== WHAT YOU SHOULD DO ==
For the data below, give again exactly the lines from the one containing "Mg4Sc5In3S16 (space group" through the one containing "AcO (space group", both ends included, and no others.

[Stored items]
= Beginning of Section =
BaW4N5 (space group P4/mmm) | r²SCAN+rVV10 | formation energy per atom: -0.64 eV/atom
PbBe3O4 (space group P-62c) | r²SCAN | calculated band-gap energy: 3.70 eV
AlSiCN (space group P3m1), Be replacing Al | the study of a defect (r²SCAN+rVV10, against HSE06's band edges) | energy of formation of the defect with the Fermi energy at the gap centre, in the growth limit that favours it: 0.06 eV
YPa3Pt4 (space group P-1) | r²SCAN | shear modulus: 38 GPa | Young's modulus E: 104 GPa
Ac3SbP2 (space group Immm) | r²SCAN+rVV10 | formation energy per atom: -1.62 eV/atom
HfSb2 (space group C2/m) | r²SCAN | magnetic moment: 0.00 μ_B/atom
Fe3CoAl4 (space group P4/mmm) | r²SCAN | maximum magnetic moment on an individual atom: 2.19 μB | magnetisation μ0M: 0.12 T | Fermi-level spin polarization magnitude: 8 %
LiSr4SbS3 (space group P63/mmc) | r²SCAN+rVV10 | magnetic moment: 0.00 μ_B/atom
Cu3VTe4 (space group P3m1) | r²SCAN+rVV10 | incompressibility: 65 GPa
CsGaSe2-mC16 (space group C2/c), (130) surface | r²SCAN+rVV10 | surface energy: 0.25 J/m^2
Mg4Sc5In3S16 (space group P2) | r²SCAN+rVV10 | magnetic moment: 0.00 μ_B/atom
Ta9W18C18N9H (space group Amm2), spin-restricted | r²SCAN | formation energy per atom: -0.52 eV/atom
CuMg2ScTe4 (space group I-4) | r²SCAN+rVV10 | magnetic moment: 0.00 μ_B/atom
AcO (space group P-3m1) | r²SCAN+rVV10 | ρ_calc: 8.73 g cm⁻³ | cohesive energy per atom: 6.33 eV/atom | electronic DOS g(EF): 0.272 per eV per atom
Hg2GeSiP4 (space group I-4) | HSE | formation energy per atom: -0.08 eV/atom
Sn13O24(SO4)2 (space group Cmmm) | HSE | calculated band-gap energy: 2.91 eV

HfO$_2$ (space group Pca2$_1$), F on the O site, O site in a shell of 3 Hf, mean radius 2.10 Å, charge states 0 and -1 with net moments of 1 μB and 0 μB respectively, the 0 state being metastable by HISS (remark: one charge is never the lowest (negative U)) → configuration-coordinate difference ΔQ between the q = 0 and q = -1 equilibrium geometries 5.60 amu^½ Å, maximum atomic displacement between charge states 0 and -1 0.45 Å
= End of Section =
== ANSWER TO THE PROBLEM ==
Mg4Sc5In3S16 (space group P2) | r²SCAN+rVV10 | magnetic moment: 0.00 μ_B/atom
Ta9W18C18N9H (space group Amm2), spin-restricted | r²SCAN | formation energy per atom: -0.52 eV/atom
CuMg2ScTe4 (space group I-4) | r²SCAN+rVV10 | magnetic moment: 0.00 μ_B/atom
AcO (space group P-3m1) | r²SCAN+rVV10 | ρ_calc: 8.73 g cm⁻³ | cohesive energy per atom: 6.33 eV/atom | electronic DOS g(EF): 0.272 per eV per atom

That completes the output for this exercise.